• **TO DO**
The data below calls for an exact copy.

[EXERCISE MATERIAL — start]

A fitted model's guesses for real and hypothetical materials (not simulated directly).

formula	space group	system	functional	remark	result
W(110) on CaWO4(112) (scheelite structure)	-	-	ML-r2SCAN+rVV10 with HSE06 band edges	-	n-type Schottky barrier 1.26 eV
hexagonal Co3Mg2P	P6_3/mmc	-	ML-DFT (r2SCAN)	without LO-TO splitting	ω_max(Γ) 411 cm^-1
orthorhombic Y2Se3	Fddd	germanium on the selenium site	ML-hybrid DFT (HSE06)	further charges may be stable	ε(0/−) − Ev 1.46 eV
rhombohedral Nb5Te2	R-3	-	ML-r2SCAN+rVV10	-	modulus of rigidity (G) 48.9 GPa
CdV/HfO2 interface	-	-	ML-DFT (r2SCAN)	a learned potential made the glass	ideal work of separation with unrelaxed surfaces 0.93 J m-2
monoclinic Mo3GaBa2AsN5	P2_1/m	-	ML-r2SCAN+rVV10	-	formation energy per atom -0.79 eV atom⁻¹
monoclinic Cr2Fe3Si3O12	Cc	-	ML-r2SCAN+U and HSE06	-	low-frequency dielectric constant 10.9
rhombohedral La4MgP4S	R3m	sulfur-on-phosphorus antisite defect	ML-r2SCAN with HSE06 band edges	further charges may be stable	ε(+/0) − Ev 0.83 eV
Si(001)–PdCoO2 interface	-	-	ML-DFT (r2SCAN)	-	interface energy -4.80 J m-2
rhombohedral ErRbS2(10-17)	R-3m	from the bulk band edges	ML-r2SCAN+rVV10	4f levels left out	ionization potential 4.54 eV
tetragonal BeHgSe2	P-4m2	tellurium on the selenium site	ML-hybrid DFT (HSE06)	further charges may be stable	ε(0/−) − Ev 1.91 eV
tetragonal IrCo2Nb2	P4/mbm	-	ML-DFT (r2SCAN)	-	compression modulus 240 GPa
rhombohedral CdK4P2	R-3m	-	ML-r2SCAN+rVV10	-	hole mass 4.1 m_0
orthorhombic CrMgO4	Pnma	-	ML-DFT (r2SCAN)	-	compression modulus 63 GPa
cubic SrN2O6(111)/cubic BeSe(100) stack, coincidence cell 2	-	-	ML-r2SCAN+rVV10	this method failed a lab check	interface separation energy 0.53 J m-2
interface of In0.25Ga0.75As0.75Sb0.25 with Hg0.5Mg0.5S0.5625Se0.4375, (001) orientation, at the in-plane lattice constant of InP	-	-	ML-HSE06 + SOC	this method failed a lab check	hole barrier from the first layer into the second layer 1.31 eV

[EXERCISE MATERIAL — finish]

• **EXERCISE OUTPUT**
A fitted model's guesses for real and hypothetical materials (not simulated directly).

formula	space group	system	functional	remark	result
W(110) on CaWO4(112) (scheelite structure)	-	-	ML-r2SCAN+rVV10 with HSE06 band edges	-	n-type Schottky barrier 1.26 eV
hexagonal Co3Mg2P	P6_3/mmc	-	ML-DFT (r2SCAN)	without LO-TO splitting	ω_max(Γ) 411 cm^-1
orthorhombic Y2Se3	Fddd	germanium on the selenium site	ML-hybrid DFT (HSE06)	further charges may be stable	ε(0/−) − Ev 1.46 eV
rhombohedral Nb5Te2	R-3	-	ML-r2SCAN+rVV10	-	modulus of rigidity (G) 48.9 GPa
CdV/HfO2 interface	-	-	ML-DFT (r2SCAN)	a learned potential made the glass	ideal work of separation with unrelaxed surfaces 0.93 J m-2
monoclinic Mo3GaBa2AsN5	P2_1/m	-	ML-r2SCAN+rVV10	-	formation energy per atom -0.79 eV atom⁻¹
monoclinic Cr2Fe3Si3O12	Cc	-	ML-r2SCAN+U and HSE06	-	low-frequency dielectric constant 10.9
rhombohedral La4MgP4S	R3m	sulfur-on-phosphorus antisite defect	ML-r2SCAN with HSE06 band edges	further charges may be stable	ε(+/0) − Ev 0.83 eV
Si(001)–PdCoO2 interface	-	-	ML-DFT (r2SCAN)	-	interface energy -4.80 J m-2
rhombohedral ErRbS2(10-17)	R-3m	from the bulk band edges	ML-r2SCAN+rVV10	4f levels left out	ionization potential 4.54 eV
tetragonal BeHgSe2	P-4m2	tellurium on the selenium site	ML-hybrid DFT (HSE06)	further charges may be stable	ε(0/−) − Ev 1.91 eV
tetragonal IrCo2Nb2	P4/mbm	-	ML-DFT (r2SCAN)	-	compression modulus 240 GPa
rhombohedral CdK4P2	R-3m	-	ML-r2SCAN+rVV10	-	hole mass 4.1 m_0
orthorhombic CrMgO4	Pnma	-	ML-DFT (r2SCAN)	-	compression modulus 63 GPa
cubic SrN2O6(111)/cubic BeSe(100) stack, coincidence cell 2	-	-	ML-r2SCAN+rVV10	this method failed a lab check	interface separation energy 0.53 J m-2
interface of In0.25Ga0.75As0.75Sb0.25 with Hg0.5Mg0.5S0.5625Se0.4375, (001) orientation, at the in-plane lattice constant of InP	-	-	ML-HSE06 + SOC	this method failed a lab check	hole barrier from the first layer into the second layer 1.31 eV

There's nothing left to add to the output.